EXERCISE AIM
Reproduce only the lines of the material below that start at the line containing "[DFT (LDA)] Sr2AuCuP2" and stop at the line containing "[rev-vdW-DF2] Se₃Te₂ (Cc): mean". Keep both end lines.

DATA TO PROCESS

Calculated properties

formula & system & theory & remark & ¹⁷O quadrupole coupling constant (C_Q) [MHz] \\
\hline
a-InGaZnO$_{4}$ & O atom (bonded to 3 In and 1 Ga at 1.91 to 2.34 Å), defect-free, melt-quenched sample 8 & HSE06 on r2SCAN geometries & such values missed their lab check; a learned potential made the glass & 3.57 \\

* * *

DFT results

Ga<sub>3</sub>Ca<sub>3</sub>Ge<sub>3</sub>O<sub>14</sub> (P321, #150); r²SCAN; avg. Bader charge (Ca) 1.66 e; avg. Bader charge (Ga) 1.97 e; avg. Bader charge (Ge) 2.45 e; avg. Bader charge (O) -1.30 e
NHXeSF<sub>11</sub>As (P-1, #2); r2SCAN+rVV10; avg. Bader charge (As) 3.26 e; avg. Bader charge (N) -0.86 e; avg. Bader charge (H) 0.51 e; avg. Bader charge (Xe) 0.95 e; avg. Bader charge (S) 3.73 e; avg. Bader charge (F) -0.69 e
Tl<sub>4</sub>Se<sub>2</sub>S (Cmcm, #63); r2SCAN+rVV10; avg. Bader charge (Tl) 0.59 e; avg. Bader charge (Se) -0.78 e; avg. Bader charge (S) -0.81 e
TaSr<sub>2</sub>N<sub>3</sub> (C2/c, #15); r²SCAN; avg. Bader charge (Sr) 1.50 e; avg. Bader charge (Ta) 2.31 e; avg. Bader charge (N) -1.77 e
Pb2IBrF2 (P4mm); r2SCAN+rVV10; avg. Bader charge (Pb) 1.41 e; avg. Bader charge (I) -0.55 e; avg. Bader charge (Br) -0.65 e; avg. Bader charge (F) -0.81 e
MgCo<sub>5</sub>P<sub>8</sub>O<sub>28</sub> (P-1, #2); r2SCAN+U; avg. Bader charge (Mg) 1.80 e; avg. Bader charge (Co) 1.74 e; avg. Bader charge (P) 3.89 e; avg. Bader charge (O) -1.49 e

--

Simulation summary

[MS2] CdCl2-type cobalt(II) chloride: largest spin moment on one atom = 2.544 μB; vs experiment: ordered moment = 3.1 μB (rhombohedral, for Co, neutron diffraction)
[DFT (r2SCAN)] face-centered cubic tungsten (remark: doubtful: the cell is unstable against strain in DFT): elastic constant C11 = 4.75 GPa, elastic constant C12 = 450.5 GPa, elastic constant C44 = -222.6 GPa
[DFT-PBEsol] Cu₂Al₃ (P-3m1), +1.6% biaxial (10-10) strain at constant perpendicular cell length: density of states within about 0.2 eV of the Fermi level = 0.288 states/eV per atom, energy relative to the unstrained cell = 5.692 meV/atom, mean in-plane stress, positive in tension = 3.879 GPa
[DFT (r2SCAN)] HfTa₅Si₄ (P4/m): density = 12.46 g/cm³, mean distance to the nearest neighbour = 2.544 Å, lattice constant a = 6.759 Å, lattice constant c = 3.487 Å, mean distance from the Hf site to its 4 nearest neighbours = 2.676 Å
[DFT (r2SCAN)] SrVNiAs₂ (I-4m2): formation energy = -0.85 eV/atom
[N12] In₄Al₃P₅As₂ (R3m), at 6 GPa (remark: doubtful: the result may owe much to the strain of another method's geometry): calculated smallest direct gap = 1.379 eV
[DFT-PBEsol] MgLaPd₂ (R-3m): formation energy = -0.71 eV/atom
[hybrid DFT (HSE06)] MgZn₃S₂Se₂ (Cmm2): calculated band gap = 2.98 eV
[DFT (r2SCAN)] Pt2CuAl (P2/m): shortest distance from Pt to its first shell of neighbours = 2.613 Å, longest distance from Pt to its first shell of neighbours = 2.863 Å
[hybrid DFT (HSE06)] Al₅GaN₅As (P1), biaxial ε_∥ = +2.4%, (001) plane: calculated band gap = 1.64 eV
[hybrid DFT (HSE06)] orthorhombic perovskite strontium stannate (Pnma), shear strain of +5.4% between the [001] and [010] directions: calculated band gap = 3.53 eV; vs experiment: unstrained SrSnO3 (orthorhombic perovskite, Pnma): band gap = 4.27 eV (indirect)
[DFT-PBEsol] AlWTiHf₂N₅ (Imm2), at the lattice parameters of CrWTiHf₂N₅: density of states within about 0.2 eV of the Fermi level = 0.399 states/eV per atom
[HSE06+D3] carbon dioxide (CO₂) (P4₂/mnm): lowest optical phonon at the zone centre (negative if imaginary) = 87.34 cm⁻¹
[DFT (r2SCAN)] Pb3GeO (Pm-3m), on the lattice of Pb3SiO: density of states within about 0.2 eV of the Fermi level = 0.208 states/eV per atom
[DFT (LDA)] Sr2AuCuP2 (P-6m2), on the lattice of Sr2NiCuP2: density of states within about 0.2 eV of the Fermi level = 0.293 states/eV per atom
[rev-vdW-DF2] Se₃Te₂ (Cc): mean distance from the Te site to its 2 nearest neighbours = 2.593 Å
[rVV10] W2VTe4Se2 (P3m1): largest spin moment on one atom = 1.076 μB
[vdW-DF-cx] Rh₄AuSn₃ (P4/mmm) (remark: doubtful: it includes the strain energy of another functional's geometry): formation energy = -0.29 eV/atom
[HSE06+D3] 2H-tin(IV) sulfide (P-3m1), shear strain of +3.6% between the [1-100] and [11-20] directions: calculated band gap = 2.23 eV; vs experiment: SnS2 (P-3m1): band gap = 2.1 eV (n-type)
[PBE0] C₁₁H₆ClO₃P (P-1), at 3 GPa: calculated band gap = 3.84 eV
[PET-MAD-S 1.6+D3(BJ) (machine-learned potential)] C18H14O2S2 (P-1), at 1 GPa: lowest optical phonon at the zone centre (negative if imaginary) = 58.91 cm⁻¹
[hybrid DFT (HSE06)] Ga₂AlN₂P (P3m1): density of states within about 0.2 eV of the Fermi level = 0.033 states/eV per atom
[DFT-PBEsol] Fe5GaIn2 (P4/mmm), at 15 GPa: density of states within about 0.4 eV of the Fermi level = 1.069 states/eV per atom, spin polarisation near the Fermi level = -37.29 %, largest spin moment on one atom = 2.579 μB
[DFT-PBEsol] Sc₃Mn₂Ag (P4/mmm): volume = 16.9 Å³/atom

FINISHED EXERCISE
[DFT (LDA)] Sr2AuCuP2 (P-6m2), on the lattice of Sr2NiCuP2: density of states within about 0.2 eV of the Fermi level = 0.293 states/eV per atom
[rev-vdW-DF2] Se₃Te₂ (Cc): mean distance from the Te site to its 2 nearest neighbours = 2.593 Å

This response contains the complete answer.